● Activity
Every line below that includes "smallest" counts toward the total. Report that total alone.

Top of Given entries

DFT results

| compound | space group | case | method | result | measured |
|---|---|---|---|---|---|
| MgNi2O3 | P4/mmm | - | hybrid DFT (HSE06) | cell volume per atom 9.1 Å³/atom | - |
| GaBrCl2 | Fddd | - | r²SCAN+rVV10 | magnetization M 0.00 μB/atom | - |
| ordered CdTe0.25Se0.75 | P-43m | - | HSE06 with spin-orbit coupling | difference between the direct and fundamental band gaps (HSE06+SOC) 0.00 eV; spin–orbit lowering of the HSE06 gap Eg 0.19 eV | - |
| WIn6O12 | R-3 | neutral O vacancy | DFT (r2SCAN) | change in net magnetic moment per vacancy 0.00 μB | - |
| Mo2WTa2O14 | R-3m | - | r²SCAN+rVV10 | ρ_calc 5.64 g/cc; formation energy ΔEcp relative to the most competing phases 29 meV/atom; atomization energy per atom 6.55 eV/atom | - |
| AgGeF5 | C2/c | - | DFT (r2SCAN) | heat of formation -2.25 eV/atom | - |
| antipolar orthorhombic zirconium(IV) oxide | - | - | DFT (r2SCAN) | Wulff-shape surface energy Σγ_hkl A_hkl/ΣA_hkl 1.27 J m⁻²; Wulff area fraction of the main facet family 52 %; Wulff shape flatness 1.02; Wulff shape elongation 1.02; sphericity Ψ of the equilibrium particle shape 0.91; ΔEf (5 nm particle) -3.610 eV/atom | ZrO2 (monoclinic, P21/c): mean surface energy 1.9 J/m² (surface enthalpy, derived from experimental data) |
| SnIn2MgSb4 | P-42m | - | r²SCAN+rVV10 | heat of formation -0.19 eV/atom | - |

First-principles data

Crystal; System; Method; Remark; Distance from the attacked C to the double bond's other C [Å]; Distance from the attacked C to the molecule's F [Å]; Distance from the molecule's F to the transferred H [Å]; Distance from the double bond's other C to the transferred H [Å]
a-C:H with 36 at.% H (modeled as C96H54); reaction C=C + HF → C(F)-CH of one molecule with one C=C bond, at one 1.32 Å bond picked as typical, with the attacked C bonded to 3 C, and the double bond's other C to 3 C at angles of 116° and 126° to the bond, with the molecule beside it, before it reacts; r2SCAN+rVV10; the glass is a bond-switching model; 1.32; 3.66; 0.95; 2.83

Calculated properties

PBE0-D3(BJ) gives the gas-phase reaction Co(iPr-amd)2 → Co(iPr-amd)(CH3) + CH3CH(CH3)NC(CH3)NCHCH3 (iPr-amd: N,N'-diisopropylacetamidinate) (remark: the same calculation in ωB97M-V missed its lab check on main-group barriers; the saddle lies below the separated products) a single-step activation enthalpy at 298 K of 209.0 kJ mol⁻¹ and a S(TS) − S(reactants) at 298 K and 1 bar, single step of -24 J/(mol K). PBE0-D3(BJ)//ωB97X-D3(BJ) predicts that the gas-phase abstraction Cu(iPr-amd) + CH3 → Cu(CH3CH(CH3)NC(CH2)NCH(CH3)CH3) + CH4 (iPr-amd: N,N'-diisopropylacetamidinate) (remark: the same calculation in ωB97M-V missed its lab check on activation energies) has an enthalpy of activation at 298 K (doublet pathway, from separated reactants) of 25.9 kJ mol⁻¹. ωB97M-V//PBE0-D3(BJ) predicts that the gas-phase reaction Se(tBu)2 → SeH(tBu) + Me2C=CH2 (remark: not checked against measurements) has a single-step enthalpy barrier at 298 K of 228.9 kJ mol⁻¹, a one-step activation free energy at 298 K and 1 bar of 220 kJ mol⁻¹, a one-step activation free energy at 500 K and 1 bar of 215 kJ mol⁻¹ and a one-step activation free energy at 700 K and 1 bar of 211 kJ mol⁻¹. PW6B95-D3(BJ)//ωB97X-D3(BJ) predicts that the gas-phase ligand exchange ScCl3 + SiH2I2 → ScCl2I + SiH2ClI (remark: not checked against measurements) has a 298 K activation enthalpy for the singlet channel measured from the separated-reactant asymptote of 3.3 kJ mol⁻¹. r²SCAN-D4//PBE0-D3(BJ) gives the gas-phase reaction SnMe3(OiPr) → SnMe3(OH) + propene (remark: not checked against measurements) a single-step enthalpy barrier at 298 K of 238.1 kJ mol⁻¹. PBE0-D3(BJ) gives the gas-phase reaction Zn(NEt2)2 + NH3 → Zn(NH2)(NEt2) + HNEt2 (remark: not checked against measurements; the saddle lies below the separated products; the barrier from the reactants' complex may be much higher) a single-step enthalpy barrier at 298 K from separated reactants of -0.2 kJ mol⁻¹ and a ΔS^‡ of the elementary step at 298 K and 1 bar, vs. separated reactants of -158 J/(mol K). ωB97M(2)//PBE0-D3(BJ) gives the gas-phase reaction SbH2(NHMe) → SbH + MeNH2 (remark: not checked against measurements; the products need a change of spin) a single-step enthalpy barrier at 298 K of 180.8 kJ mol⁻¹. ωB97M(2)//PBE0-D3(BJ) predicts that the gas-phase reaction PCl3 + H2O → PCl2(OH) + HCl (remark: not checked against measurements; the barrier from the reactants' complex may be much higher) has a single-step enthalpy barrier at 298 K from separated reactants of 182.8 kJ mol⁻¹. PBE0-D3(BJ)//ωB97X-D3(BJ) predicts that the gas-phase ligand-exchange reaction SiHCl3 + SiH3N(CH3)2 → SiHCl2N(CH3)2 + SiH3Cl (remark: not checked against measurements; part of the path wasn't followed, so the barrier may be higher) has a 298 K activation enthalpy for the singlet channel measured from the separated-reactant asymptote of 41.5 kJ mol⁻¹. PW6B95-D3(BJ)//ωB97X-D3(BJ) predicts that the gas-phase oxygen atom transfer reaction OsO4 + CO → OsO3 + CO2 (remark: the same calculation in ωB97M-V missed its lab check on activation energies; spin-contaminated) has a 298 K activation enthalpy for the singlet channel measured from the separated-reactant asymptote of 149.2 kJ mol⁻¹. PW6B95-D3(BJ)//ωB97X-D3(BJ) predicts that the gas-phase reaction MoO2Br2 + Si(NH2)(OSiH3)3 → MoO2(NH2)Br + SiBr(OSiH3)3 (second reactant: a molecular model of an amino group on oxide; surface modeled: silicon oxynitride) (remark: not checked against measurements; the saddle lies below the separated products; another of the model's groups binds in the highest saddle, which may lie too low) has a 298 K activation enthalpy for the singlet channel measured from the separated-reactant asymptote of 9.9 kJ mol⁻¹. ωB97M(2)//PBE0-D3(BJ) predicts that the gas-phase reaction P(OEt)3 → PH(OEt)2 + MeCHO (remark: not checked against measurements) has a single-step enthalpy barrier at 298 K of 262.1 kJ mol⁻¹. ωB97M-V//PBE0-D3(BJ) gives the gas-phase reaction Sr(NMe2)2 → SrH(NMe2) + MeN=CH2 (remark: not checked against measurements; the saddle lies below the separated products) a single-step enthalpy barrier at 298 K of 89.3 kJ mol⁻¹, a one-step activation free energy at 298 K and 1 bar of 88 kJ mol⁻¹, a one-step activation free energy at 500 K and 1 bar of 87 kJ mol⁻¹ and a one-step activation free energy at 700 K and 1 bar of 85 kJ mol⁻¹. ωB97M(2)//PBE0-D3(BJ) predicts that the gas-phase reaction Al(iPr)3 + HF → Al(iPr)2F + C3H8 (remark: not checked against measurements; the reactants first form a complex; the barrier from the reactants' complex may be much higher) has a single-step enthalpy barrier at 298 K from separated reactants of -23.9 kJ mol⁻¹. ωB97M(2)//PBE0-D3(BJ) gives the gas-phase reaction SnMe(NMe2)3 + H2O → SnMe(NMe2)2(OH) + HNMe2 (remark: not checked against measurements; the barrier from the reactants' complex may be much higher) a single-step enthalpy barrier at 298 K from separated reactants of 1.9 kJ mol⁻¹. r²SCAN-D4//ωB97X-D3(BJ) gives the gas-phase protolysis NiCp2 + N2H4 → Ni(NH2NH)Cp + CpH (remark: the same calculation in ωB97M-V missed its lab check on activation energies) an enthalpic barrier at 298 K from infinitely separated reactants along the triplet reaction path of 112.7 kJ mol⁻¹. PW6B95-D3(BJ)//ωB97X-D3(BJ) gives the gas-phase abstraction SiH(CH3)3 + OH → SiH(CH2)(CH3)2 + H2O (remark: the same calculation in ωB97M-V missed its lab check on activation energies) an enthalpy of activation at 298 K (doublet pathway, from separated reactants) of -9.2 kJ mol⁻¹. PBE0-D3(BJ)//ωB97X-D3(BJ) gives the gas-phase addition reaction of MoOCl4 with N2H4 giving Mo(NH2NH)(OH)Cl4 (remark: not checked against measurements) a 298 K activation enthalpy for the singlet channel measured from the separated-reactant asymptote of 33.3 kJ mol⁻¹. r²SCAN-D4//PBE0-D3(BJ) predicts that the gas-phase reaction BiH2(CF3) → BiH + CHF3 (remark: not checked against measurements; the products need a change of spin) has a single-step enthalpy barrier at 298 K of 156.8 kJ mol⁻¹. CCSD(T)//ωB97X-D3(BJ) gives the gas-phase abstraction ZrCl4 + H → ZrCl3 + HCl (remark: the same calculation in ωB97M-V missed its lab check on activation energies; its basis overbinds saddles with such heavy atoms, so the barrier is probably too low) an enthalpy of activation at 298 K (doublet pathway, from separated reactants) of 48.2 kJ mol⁻¹. r²SCAN-D4//ωB97X-D3(BJ) gives the gas-phase reaction MoOF4 + HOSiH2OSiH2OH → MoO(OSiH2OSiH2OH)F3 + HF (path: proton relay through the neighboring OH; second reactant: a molecular model of a pair of neighbouring silanols; surface modeled: silica) (remark: not checked against measurements; the direct proton transfer may be lower) a 298 K activation enthalpy for the singlet channel measured from the separated-reactant asymptote of -19.9 kJ mol⁻¹. CCSD(T)//PBE0-D3(BJ) gives the gas-phase reaction AlMe3 + H2S → AlMe2(SH) + CH4 (remark: not checked against measurements; the barrier from the reactants' complex may be much higher) a single-step enthalpy barrier at 298 K from separated reactants of 23.0 kJ mol⁻¹. r²SCAN-D4//ωB97X-D3(BJ) gives the gas-phase addition MoO2(acac)2 + H2O → MoO(acac)2(OH)2 (acac: acetylacetonate) (remark: not checked against measurements) a 298 K activation enthalpy for the singlet channel measured from the separated-reactant asymptote of 85.1 kJ mol⁻¹. ωB97M(2)//PBE0-D3(BJ) gives the gas-phase reaction SnH3Et → SnH4 + C2H4 (remark: not checked against measurements) a single-step enthalpy barrier at 298 K of 358.5 kJ mol⁻¹. PBE0-D3(BJ)//ωB97X-D3(BJ) predicts that the reaction of SiH3Cl with SiH4 to form Si2H6 and HCl in the gas phase (remark: not checked against measurements) has a 298 K activation enthalpy for the singlet channel measured from the separated-reactant asymptote of 214.9 kJ mol⁻¹. ωB97M-V//ωB97X-D3(BJ) predicts that the gas-phase ligand exchange Ni(tmeda)Cl2 + Si2H6 → NiH(tmeda)Cl + SiH3SiH2Cl (tmeda: tetramethylethylenediamine) (remark: not checked against measurements; the saddle lies below the separated products) has an enthalpic barrier at 298 K from infinitely separated reactants along the triplet reaction path of 77.3 kJ mol⁻¹. r²SCAN-D4//ωB97X-D3(BJ) predicts that the gas-phase protolysis Rh(Me-amd)(CO)2 + HCl → RhCl(CO)2 + HMe-amd (HMe-amd: N,N'-dimethylacetamidine, Me-amd: N,N'-dimethylacetamidinate) (remark: the same calculation in ωB97M-V missed its lab check on activation energies; the saddle lies below the separated products) has a 298 K activation enthalpy for the singlet channel measured from the separated-reactant asymptote of -26.8 kJ mol⁻¹. PW6B95-D3(BJ)//ωB97X-D3(BJ) predicts that the formation of Zn(CH3CH)(C2H5) and H2O from Zn(C2H5)2 and OH via gas-phase abstraction (remark: the same calculation in ωB97M-V missed its lab check on activation energies) has an enthalpy of activation at 298 K (doublet pathway, from separated reactants) of -53.3 kJ mol⁻¹. PBE0-D3(BJ)//ωB97X-D3(BJ) predicts that the gas-phase reaction Al(CH3CH(CH3)O)(CH3)2 + SiCl(OSiH3)3 → Al(CH3)2Cl + Si(OSiH3)3(OCH(CH3)2) (second reactant: a molecular model of a chloride; surface modeled: silica) (remark: not checked against measurements) has a 298 K activation enthalpy for the singlet channel measured from the separated-reactant asymptote of -33.0 kJ mol⁻¹. ωB97M(2)//PBE0-D3(BJ) predicts that the gas-phase reaction WO2I2 + H2 → WO2HI + HI (remark: not checked against measurements) has a single-step enthalpy barrier at 298 K from separated reactants of 152.3 kJ mol⁻¹. rev-vdW-DF2//PBE0-D3(BJ) predicts that the gas-phase reaction SiH3CH3 → SiHCH3 + H2 (remark: the same calculation in ωB97M-V missed its lab check on main-group barriers) has a single-step activation enthalpy at 298 K of 226.5 kJ mol⁻¹. ωB97M(2)//PBE0-D3(BJ) gives the gas-phase reaction Si(CH3)3(N(C(CH3)(NCH3))(CH3)) → Si(CH2)(CH3)(N(C(CH3)(NCH3))(CH3)) + CH4 (remark: the same calculation in ωB97M-V missed its lab check on main-group barriers) a single-step activation enthalpy at 298 K of 329.9 kJ mol⁻¹.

At the HSE06@PBE level, BaGaLiP2 (I-4m2) shows a calculated smallest direct gap of 1.141 eV.
According to vdW-DF-cx, a (010) slab of AgGaSeTe (Cc) (8.6 Å thick film) has a calculated smallest direct gap of 1.406 eV.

Bottom of Given entries

● Answer to this exercise
2